- Task description: The reply should hold every record, copied exactly.

(Stored items from a collection)
---

Relaxed structures: amorphous SiO2/HfO2 with an oxide layer of 75% Ac and 25% Zr

Each slab has the added oxide between SiO2 below and HfO2 above. Learned potentials melted, quenched and relaxed it. DFT then relaxed only its middle, for up to 12 steps.

A slab (Ac6Hf24O109Si24Zr2), relaxed in r2SCAN:
165
Lattice="10.5 0 0 0 10.5 0 0 0 30" pbc="T T F"
O 6.418 1.572 5.494
O 6.151 4.342 5.52
O 4.098 6.416 5.495
O 1.29 6.825 5.539
O 9.166 7.465 5.639
O 8.534 3.008 5.667
O 7.341 9.453 5.801
O 0.769 2.7 6.066
Si 6.956 3.012 6.063
O 10.021 4.987 6.129
Si 5.498 5.743 6.127
O 6.619 6.899 6.071
O 4.811 10.078 6.059
Si 2.75 7.057 6.234
Si 6.309 0.128 6.253
Si 10.364 6.546 6.269
Si 7.791 7.989 6.354
O 2.642 0.963 6.524
Si 9.867 3.431 6.474
O 2.774 8.665 6.465
Si 3.431 10.082 6.888
Si 2.055 2.389 7.022
O 3.116 3.634 7.042
O 5.06 5.32 7.634
O 2.64 6.227 7.628
O 6.863 2.955 7.696
O 6.517 0.387 7.838
O 10.346 6.828 7.88
O 9.66 3.035 8.049
Si 3.524 4.917 7.987
O 8.091 8.083 7.961
O 3.594 10.123 8.494
O 1.585 2.335 8.58
Si 6.589 1.735 8.724
Si 9.029 7.041 8.8
O 8.13 5.674 8.974
Si 0.298 3.122 9.256
O 5.122 1.838 9.399
O 1.189 9.646 9.515
O 3.48 4.611 9.573
O 7.721 1.806 9.827
O 0.651 4.563 9.788
Si 2.821 9.629 9.839
O 9.739 7.71 10.121
O 9.264 10.249 10.202
O 5.998 4.53 10.368
Si 7.322 5.453 10.413
O 3.146 8.191 10.397
Si 10.444 9.194 10.448
O 10.232 2.209 10.54
Si 8.947 1.252 10.673
Si 4.535 1.376 10.838
O 3.254 0.387 10.855
Si 4.46 4.306 10.854
O 6.937 6.953 10.954
Ac 1.685 6.37 11.068
O 4.166 2.828 11.486
O 5.75 0.638 11.621
O 8.282 4.832 11.565
O 3.909 5.352 11.938
O 0.509 8.984 11.936
O 8.368 1.122 12.198
Si 6.996 7.607 12.433
O 7.37 9.178 12.374
Si 7.015 0.256 12.522
O 0.074 5.225 12.836
Si 8.982 5.308 12.959
O 8.341 6.903 13.223
O 5.721 7.33 13.337
O 2.458 7.234 13.41
Zr 4.077 6.202 13.854
Zr 1.274 9.197 13.866
O 6.63 0.599 14.035
Ac 0.812 2.997 14.13
O 8.516 4.555 14.298
O 5.232 4.258 14.398
O 0.841 0.517 14.586
O 3.169 2.135 14.716
O 2.747 4.636 14.739
O 0.025 8.057 14.847
Si 3.94 3.522 15.056
Hf 8.616 7.556 15.344
O 2.605 9.048 15.329
Si 6.819 0.12 15.552
O 7.996 9.44 15.708
O 4.173 6.759 15.846
O 5.437 9.897 16.019
O 6.925 6.794 16.075
O 10.229 3.259 16.216
Ac 7.196 3.959 16.208
O 7.319 1.354 16.426
Ac 2.958 0.413 16.609
O 4.553 3.183 16.58
Ac 1.81 7.085 16.56
Hf 5.428 8.008 16.751
O 9.521 6.911 16.95
O 2.087 4.319 17.469
Ac 9.366 0.269 17.613
O 3.745 8.575 17.806
O 0.944 9.167 17.897
Hf 0.21 3.475 18.07
O 8.8 2.65 18.345
Hf 3.672 3.639 18.338
O 1.008 1.644 18.356
O 7.724 5.263 18.487
O 6.216 8.455 18.607
O 4.868 5.125 18.753
O 0.251 5.423 18.777
O 3.576 1.717 18.909
Hf 9.097 6.679 18.914
O 9.117 8.751 19.12
O 7.916 0.483 19.791
O 2.401 7.281 19.785
Hf 4.137 8.669 19.772
Hf 0.826 8.898 19.821
Hf 6.377 5.487 19.974
O 2.571 10.027 20.032
O 2.304 3.685 20.085
Hf 1.994 1.494 20.154
Hf 8.233 2.401 20.222
Hf 7.262 9.073 20.223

---

- Response:
Relaxed structures: amorphous SiO2/HfO2 with an oxide layer of 75% Ac and 25% Zr

Each slab has the added oxide between SiO2 below and HfO2 above. Learned potentials melted, quenched and relaxed it. DFT then relaxed only its middle, for up to 12 steps.

A slab (Ac6Hf24O109Si24Zr2), relaxed in r2SCAN:
165
Lattice="10.5 0 0 0 10.5 0 0 0 30" pbc="T T F"
O 6.418 1.572 5.494
O 6.151 4.342 5.52
O 4.098 6.416 5.495
O 1.29 6.825 5.539
O 9.166 7.465 5.639
O 8.534 3.008 5.667
O 7.341 9.453 5.801
O 0.769 2.7 6.066
Si 6.956 3.012 6.063
O 10.021 4.987 6.129
Si 5.498 5.743 6.127
O 6.619 6.899 6.071
O 4.811 10.078 6.059
Si 2.75 7.057 6.234
Si 6.309 0.128 6.253
Si 10.364 6.546 6.269
Si 7.791 7.989 6.354
O 2.642 0.963 6.524
Si 9.867 3.431 6.474
O 2.774 8.665 6.465
Si 3.431 10.082 6.888
Si 2.055 2.389 7.022
O 3.116 3.634 7.042
O 5.06 5.32 7.634
O 2.64 6.227 7.628
O 6.863 2.955 7.696
O 6.517 0.387 7.838
O 10.346 6.828 7.88
O 9.66 3.035 8.049
Si 3.524 4.917 7.987
O 8.091 8.083 7.961
O 3.594 10.123 8.494
O 1.585 2.335 8.58
Si 6.589 1.735 8.724
Si 9.029 7.041 8.8
O 8.13 5.674 8.974
Si 0.298 3.122 9.256
O 5.122 1.838 9.399
O 1.189 9.646 9.515
O 3.48 4.611 9.573
O 7.721 1.806 9.827
O 0.651 4.563 9.788
Si 2.821 9.629 9.839
O 9.739 7.71 10.121
O 9.264 10.249 10.202
O 5.998 4.53 10.368
Si 7.322 5.453 10.413
O 3.146 8.191 10.397
Si 10.444 9.194 10.448
O 10.232 2.209 10.54
Si 8.947 1.252 10.673
Si 4.535 1.376 10.838
O 3.254 0.387 10.855
Si 4.46 4.306 10.854
O 6.937 6.953 10.954
Ac 1.685 6.37 11.068
O 4.166 2.828 11.486
O 5.75 0.638 11.621
O 8.282 4.832 11.565
O 3.909 5.352 11.938
O 0.509 8.984 11.936
O 8.368 1.122 12.198
Si 6.996 7.607 12.433
O 7.37 9.178 12.374
Si 7.015 0.256 12.522
O 0.074 5.225 12.836
Si 8.982 5.308 12.959
O 8.341 6.903 13.223
O 5.721 7.33 13.337
O 2.458 7.234 13.41
Zr 4.077 6.202 13.854
Zr 1.274 9.197 13.866
O 6.63 0.599 14.035
Ac 0.812 2.997 14.13
O 8.516 4.555 14.298
O 5.232 4.258 14.398
O 0.841 0.517 14.586
O 3.169 2.135 14.716
O 2.747 4.636 14.739
O 0.025 8.057 14.847
Si 3.94 3.522 15.056
Hf 8.616 7.556 15.344
O 2.605 9.048 15.329
Si 6.819 0.12 15.552
O 7.996 9.44 15.708
O 4.173 6.759 15.846
O 5.437 9.897 16.019
O 6.925 6.794 16.075
O 10.229 3.259 16.216
Ac 7.196 3.959 16.208
O 7.319 1.354 16.426
Ac 2.958 0.413 16.609
O 4.553 3.183 16.58
Ac 1.81 7.085 16.56
Hf 5.428 8.008 16.751
O 9.521 6.911 16.95
O 2.087 4.319 17.469
Ac 9.366 0.269 17.613
O 3.745 8.575 17.806
O 0.944 9.167 17.897
Hf 0.21 3.475 18.07
O 8.8 2.65 18.345
Hf 3.672 3.639 18.338
O 1.008 1.644 18.356
O 7.724 5.263 18.487
O 6.216 8.455 18.607
O 4.868 5.125 18.753
O 0.251 5.423 18.777
O 3.576 1.717 18.909
Hf 9.097 6.679 18.914
O 9.117 8.751 19.12
O 7.916 0.483 19.791
O 2.401 7.281 19.785
Hf 4.137 8.669 19.772
Hf 0.826 8.898 19.821
Hf 6.377 5.487 19.974
O 2.571 10.027 20.032
O 2.304 3.685 20.085
Hf 1.994 1.494 20.154
Hf 8.233 2.401 20.222
Hf 7.262 9.073 20.223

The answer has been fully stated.